• WHAT THE TASK REQUIRES
When the string "made" appears in a line of the records, show the whole line.

• PROVIDED RECORDS
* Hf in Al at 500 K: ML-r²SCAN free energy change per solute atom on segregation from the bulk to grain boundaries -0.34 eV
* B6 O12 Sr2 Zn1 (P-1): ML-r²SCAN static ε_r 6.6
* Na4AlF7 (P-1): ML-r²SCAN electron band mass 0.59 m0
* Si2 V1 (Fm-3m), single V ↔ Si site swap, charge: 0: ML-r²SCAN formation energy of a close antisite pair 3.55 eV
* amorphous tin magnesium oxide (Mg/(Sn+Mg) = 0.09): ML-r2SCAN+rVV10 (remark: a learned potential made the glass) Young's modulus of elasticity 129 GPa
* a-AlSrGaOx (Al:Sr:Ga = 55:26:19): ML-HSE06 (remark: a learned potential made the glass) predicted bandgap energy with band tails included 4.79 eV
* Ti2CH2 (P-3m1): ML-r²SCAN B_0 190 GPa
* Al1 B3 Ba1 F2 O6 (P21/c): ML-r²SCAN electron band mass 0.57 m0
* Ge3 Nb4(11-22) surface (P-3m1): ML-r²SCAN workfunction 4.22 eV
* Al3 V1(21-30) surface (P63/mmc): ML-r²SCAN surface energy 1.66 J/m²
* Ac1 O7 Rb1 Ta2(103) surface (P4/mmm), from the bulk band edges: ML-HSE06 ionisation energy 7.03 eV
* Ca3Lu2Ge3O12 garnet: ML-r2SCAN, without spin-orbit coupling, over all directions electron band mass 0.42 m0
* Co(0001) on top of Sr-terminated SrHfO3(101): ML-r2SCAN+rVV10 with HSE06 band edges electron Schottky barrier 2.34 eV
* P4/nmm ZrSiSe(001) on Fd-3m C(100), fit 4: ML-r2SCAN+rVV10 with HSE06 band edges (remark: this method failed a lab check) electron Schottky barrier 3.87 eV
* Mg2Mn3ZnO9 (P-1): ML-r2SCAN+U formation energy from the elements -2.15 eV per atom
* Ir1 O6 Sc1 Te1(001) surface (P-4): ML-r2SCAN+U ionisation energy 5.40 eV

==

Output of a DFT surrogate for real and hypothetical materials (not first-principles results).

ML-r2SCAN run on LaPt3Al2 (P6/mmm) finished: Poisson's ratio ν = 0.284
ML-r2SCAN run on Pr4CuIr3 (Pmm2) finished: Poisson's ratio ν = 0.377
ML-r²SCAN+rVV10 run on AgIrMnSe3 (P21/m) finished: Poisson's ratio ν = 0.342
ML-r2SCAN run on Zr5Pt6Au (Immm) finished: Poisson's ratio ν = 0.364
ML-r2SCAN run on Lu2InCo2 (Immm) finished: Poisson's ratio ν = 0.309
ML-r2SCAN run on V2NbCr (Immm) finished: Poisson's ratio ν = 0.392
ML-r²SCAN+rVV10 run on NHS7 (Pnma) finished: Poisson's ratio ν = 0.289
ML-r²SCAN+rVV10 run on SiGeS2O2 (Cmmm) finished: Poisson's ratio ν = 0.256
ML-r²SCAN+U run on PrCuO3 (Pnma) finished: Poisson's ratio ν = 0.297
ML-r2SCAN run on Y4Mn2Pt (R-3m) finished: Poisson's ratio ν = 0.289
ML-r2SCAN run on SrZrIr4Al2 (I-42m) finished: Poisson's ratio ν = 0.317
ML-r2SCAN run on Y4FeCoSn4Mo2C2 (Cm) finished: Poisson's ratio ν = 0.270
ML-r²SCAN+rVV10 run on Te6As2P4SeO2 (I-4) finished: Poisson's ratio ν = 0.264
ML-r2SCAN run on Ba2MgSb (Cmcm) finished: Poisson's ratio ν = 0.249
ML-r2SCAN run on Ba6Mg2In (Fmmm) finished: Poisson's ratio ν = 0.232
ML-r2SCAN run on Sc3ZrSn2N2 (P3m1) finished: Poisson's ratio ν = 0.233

--

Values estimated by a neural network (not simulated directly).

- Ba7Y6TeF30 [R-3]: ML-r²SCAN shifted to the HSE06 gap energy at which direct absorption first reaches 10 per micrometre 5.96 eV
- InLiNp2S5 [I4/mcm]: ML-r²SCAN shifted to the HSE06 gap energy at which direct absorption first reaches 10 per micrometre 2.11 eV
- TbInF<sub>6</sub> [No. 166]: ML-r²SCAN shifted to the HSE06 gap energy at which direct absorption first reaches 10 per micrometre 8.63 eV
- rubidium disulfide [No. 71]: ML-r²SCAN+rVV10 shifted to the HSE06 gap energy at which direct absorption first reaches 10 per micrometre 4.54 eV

• RESPONSE AREA
* amorphous tin magnesium oxide (Mg/(Sn+Mg) = 0.09): ML-r2SCAN+rVV10 (remark: a learned potential made the glass) Young's modulus of elasticity 129 GPa
* a-AlSrGaOx (Al:Sr:Ga = 55:26:19): ML-HSE06 (remark: a learned potential made the glass) predicted bandgap energy with band tails included 4.79 eV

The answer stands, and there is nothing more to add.